→ **What is required**
Return the line that contains "Ti 3.337 3.377 10.23" plus every line after it to the end of the entries below, exactly as given, and stop there.

**** Source data

Ti 6.679 6.679 8.112
N 4.676 7.347 8.112
N 11.355 7.347 8.112
Ti 2.672 8.015 8.112
Ti 9.351 8.015 8.112
N 0.668 8.683 8.112
N 7.347 8.683 8.112
Ti 5.343 9.351 8.112
Ti 12.023 9.351 8.112
N 3.34 10.019 8.112
N 10.019 10.019 8.112
Ti 1.336 10.687 8.112
Ti 8.015 10.687 8.112
N 6.011 11.355 8.112
N 12.691 11.355 8.112
Ti 4.008 12.023 8.112
Ti 10.687 12.023 8.112
N 2.004 12.691 8.112
N 8.683 12.691 8.112
N 0 0.006 10.247
N 6.681 0.006 10.249
Ti 4.702 0.658 10.229
Ti 11.379 0.658 10.228
N 2.681 1.338 10.24
N 9.359 1.337 10.241
Ti 0.67 1.995 10.236
Ti 7.349 1.996 10.24
N 5.344 2.671 10.243
N 12.022 2.671 10.241
Ti 3.338 3.376 10.229
Ti 10.015 3.376 10.228
Ti 6.007 4.674 10.24
Ti 12.685 4.676 10.236
N 4.011 5.342 10.248
N 10.69 5.342 10.242
Ti 2.019 5.989 10.229
Ti 8.698 5.988 10.228
N 0.002 6.682 10.241
N 6.681 6.681 10.242
Ti 4.656 7.315 10.216
Ti 11.336 7.316 10.214
N 2.669 8.015 10.239
N 9.348 8.014 10.239
Ti 0.674 8.7 10.231
Ti 7.353 8.699 10.229
N 5.338 9.351 10.243
N 12.018 9.351 10.243
Ti 3.326 10.03 10.234
Ti 10.005 10.031 10.233
N 1.338 10.687 10.248
N 8.017 10.686 10.249
Ti 6.042 11.375 10.225
Ti 12.72 11.375 10.226
N 4.006 12.026 10.24
N 10.685 12.026 10.24
Ti 1.967 12.685 10.231
Ti 8.645 12.684 10.232
N 1.33 4.002 10.25
N 8.009 4.002 10.256
Ti 2.668 1.342 12.223
Ti 9.345 1.341 12.225
Ti 5.359 2.67 12.233
Ti 12.036 2.671 12.229
Ti 6.666 6.679 12.225
Ti 13.346 6.68 12.225
Ti 2.67 8.013 12.234
Ti 9.349 8.011 12.232
Ti 5.341 9.349 12.22
Ti 12.021 9.348 12.221
Ti 4.016 12.026 12.231
Ti 10.694 12.025 12.232
N 3.354 3.331 12.329
N 10.033 3.329 12.332
Ti 1.356 4.018 12.339
N 1.979 6.024 12.317
N 8.662 6.025 12.324
N 4.677 7.356 12.338
N 11.356 7.358 12.333
Ti 1.33 10.705 12.347
N 5.999 11.332 12.321
N 12.678 11.333 12.323
N 2.018 12.703 12.332
N 8.698 12.699 12.336
N 4.669 0.673 12.353
N 11.347 0.674 12.351
N 0.673 2.002 12.379
N 7.352 2.002 12.387
Ti 8.042 4.027 12.353
N 6.012 4.681 12.383
N 12.693 4.68 12.377
Ti 3.994 5.328 12.444
Ti 10.682 5.325 12.441
N 0.658 8.677 12.38
N 7.337 8.675 12.374
N 3.347 10.016 12.38
N 10.026 10.014 12.378
Ti 8.009 10.696 12.351
Ti 0.014 13.346 12.45
Ti 6.698 13.337 12.46
C 10.32 5.543 14.61
C 3.502 5.597 14.622
C 6.516 12.908 14.629
C 13.159 12.929 14.628
H 2.017 1.88 14.701
N 1.628 3.956 14.705
N 8.346 4.029 14.739
N 8.027 10.924 14.724
N 1.364 10.991 14.724
H 3.476 11.204 14.728
H 8.51 1.919 14.752
H 10.073 2.818 14.757
H 13.275 2.787 14.814
H 3.479 2.938 14.755
H 6.483 3.096 14.841
H 12.038 6.825 14.836
H 8.943 9.04 14.799
H 2.32 9.135 14.782
H 10.143 11.087 14.757
H 9.251 12.646 14.772
H 2.55 12.743 14.771
H 11.802 1.22 14.872
H 5.253 1.271 14.896
H 5.067 7.043 14.869
H 12.966 4.526 15.038
C 2.463 2.796 15.109
C 9.056 2.787 15.14
H 6.424 4.843 15.138
H 7.193 9.01 15.106
H 0.576 9.062 15.117
C 9.269 11.624 15.141
C 2.594 11.718 15.129
C 2.282 5.159 15.232
C 5.613 0.349 15.348
C 12.203 0.321 15.333
C 0.287 3.707 15.266
C 6.993 3.933 15.319
C 9.138 5.157 15.276
C 11.106 6.487 15.291
C 4.141 6.643 15.28
C 1.488 9.635 15.282
C 8.116 9.561 15.286
C 6.916 11.725 15.287
C 0.234 11.759 15.287
H 2.471 2.707 16.199
H 9.086 2.711 16.234
H 9.336 11.646 16.234
H 2.68 11.73 16.22
C 1.721 5.812 16.31
H 0.326 3.542 16.35
H 7.023 3.717 16.391
C 3.62 7.311 16.413
H 8.336 9.568 16.358
H 1.725 9.657 16.351
C 8.735 5.76 16.468
C 10.747 7.066 16.506
C 6.37 11.343 16.514
C 13.043 11.348 16.503
C 5.103 0.02 16.602
C 11.685 13.321 16.574
H 0.767 5.511 16.72
H 4.057 8.252 16.726
C 2.379 6.905 16.92
H 7.805 5.493 16.95
H 11.394 7.801 16.977
H 6.656 10.416 16.994
H 13.357 10.43 16.981
H 10.949 0.592 17.065
H 4.42 0.694 17.107
C 9.534 6.724 17.08
C 12.087 12.127 17.15
C 5.46 12.168 17.171
O 4.676 3.442 17.488
H 1.829 7.538 17.604
O 1.645 0.694 17.665
C 4.391 4.49 17.875
H 9.199 7.184 18.001
H 11.678 11.799 18.098
H 5.055 11.861 18.129
O 6.606 7.535 18.42
C 5.59 6.99 18.452
C 1.141 0.272 18.582
Ru 3.924 6.141 18.647
H 1.113 5.925 19.325
C 2.019 5.46 19.695
H 2.192 8.156 19.787
H 1.972 4.391 19.86
C 3.067 7.613 20.127
C 2.931 6.232 20.466
C 4.184 5.57 20.721
H 3.809 8.203 20.651
H 4.178 4.499 20.888
H 4.965 6.118 21.233

A slab (C32H40N84Ti80), relaxed in r2SCAN+rVV10 with the first 80 atoms held:
236
Lattice="13.3585 0 0 0 13.3585 0 0 0 25" pbc="T T F"
N 0 0 6
N 6.679 0 6
Ti 4.676 0.668 6
Ti 11.355 0.668 6
N 2.672 1.336 6
N 9.351 1.336 6
Ti 0.668 2.004 6
Ti 7.347 2.004 6
N 5.343 2.672 6
N 12.023 2.672 6
Ti 3.34 3.34 6
Ti 10.019 3.34 6
N 1.336 4.008 6
N 8.015 4.008 6
Ti 6.011 4.676 6
Ti 12.691 4.676 6
N 4.008 5.343 6
N 10.687 5.343 6
Ti 2.004 6.011 6
Ti 8.683 6.011 6
N 0 6.679 6
N 6.679 6.679 6
Ti 4.676 7.347 6
Ti 11.355 7.347 6
N 2.672 8.015 6
N 9.351 8.015 6
Ti 0.668 8.683 6
Ti 7.347 8.683 6
N 5.343 9.351 6
N 12.023 9.351 6
Ti 3.34 10.019 6
Ti 10.019 10.019 6
N 1.336 10.687 6
N 8.015 10.687 6
Ti 6.011 11.355 6
Ti 12.691 11.355 6
N 4.008 12.023 6
N 10.687 12.023 6
Ti 2.004 12.691 6
Ti 8.683 12.691 6
Ti 0 0 8.112
Ti 6.679 0 8.112
N 4.676 0.668 8.112
N 11.355 0.668 8.112
Ti 2.672 1.336 8.112
Ti 9.351 1.336 8.112
N 0.668 2.004 8.112
N 7.347 2.004 8.112
Ti 5.343 2.672 8.112
Ti 12.023 2.672 8.112
N 3.34 3.34 8.112
N 10.019 3.34 8.112
Ti 1.336 4.008 8.112
Ti 8.015 4.008 8.112
N 6.011 4.676 8.112
N 12.691 4.676 8.112
Ti 4.008 5.343 8.112
Ti 10.687 5.343 8.112
N 2.004 6.011 8.112
N 8.683 6.011 8.112
Ti 0 6.679 8.112
Ti 6.679 6.679 8.112
N 4.676 7.347 8.112
N 11.355 7.347 8.112
Ti 2.672 8.015 8.112
Ti 9.351 8.015 8.112
N 0.668 8.683 8.112
N 7.347 8.683 8.112
Ti 5.343 9.351 8.112
Ti 12.023 9.351 8.112
N 3.34 10.019 8.112
N 10.019 10.019 8.112
Ti 1.336 10.687 8.112
Ti 8.015 10.687 8.112
N 6.011 11.355 8.112
N 12.691 11.355 8.112
Ti 4.008 12.023 8.112
Ti 10.687 12.023 8.112
N 2.004 12.691 8.112
N 8.683 12.691 8.112
N 0.001 0.006 10.247
N 6.68 0.006 10.247
Ti 4.701 0.658 10.228
Ti 11.381 0.658 10.228
N 2.681 1.338 10.241
N 9.36 1.338 10.241
Ti 0.67 1.996 10.238
Ti 7.349 1.996 10.238
N 5.344 2.671 10.242
N 12.023 2.671 10.242
Ti 3.337 3.377 10.23
Ti 10.017 3.377 10.229
Ti 6.006 4.675 10.238
Ti 12.685 4.675 10.238
N 4.01 5.342 10.246
N 10.69 5.342 10.245
Ti 2.02 5.988 10.229
Ti 8.698 5.988 10.228
N 0.002 6.681 10.242
N 6.681 6.681 10.242
Ti 4.656 7.314 10.216
Ti 11.335 7.315 10.215
N 2.668 8.015 10.238
N 9.348 8.015 10.239
Ti 0.673 8.7 10.23
Ti 7.352 8.7 10.23
N 5.339 9.35 10.243
N 12.018 9.351 10.243
Ti 3.327 10.03 10.233
Ti 10.006 10.031 10.234
N 1.339 10.686 10.249
N 8.018 10.686 10.25
Ti 6.042 11.375 10.226
Ti 12.721 11.376 10.226
N 4.007 12.026 10.24
N 10.686 12.026 10.24
Ti 1.967 12.685 10.231
Ti 8.646 12.685 10.232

********

→ **Solution**
Ti 3.337 3.377 10.23
Ti 10.017 3.377 10.229
Ti 6.006 4.675 10.238
Ti 12.685 4.675 10.238
N 4.01 5.342 10.246
N 10.69 5.342 10.245
Ti 2.02 5.988 10.229
Ti 8.698 5.988 10.228
N 0.002 6.681 10.242
N 6.681 6.681 10.242
Ti 4.656 7.314 10.216
Ti 11.335 7.315 10.215
N 2.668 8.015 10.238
N 9.348 8.015 10.239
Ti 0.673 8.7 10.23
Ti 7.352 8.7 10.23
N 5.339 9.35 10.243
N 12.018 9.351 10.243
Ti 3.327 10.03 10.233
Ti 10.006 10.031 10.234
N 1.339 10.686 10.249
N 8.018 10.686 10.25
Ti 6.042 11.375 10.226
Ti 12.721 11.376 10.226
N 4.007 12.026 10.24
N 10.686 12.026 10.24
Ti 1.967 12.685 10.231
Ti 8.646 12.685 10.232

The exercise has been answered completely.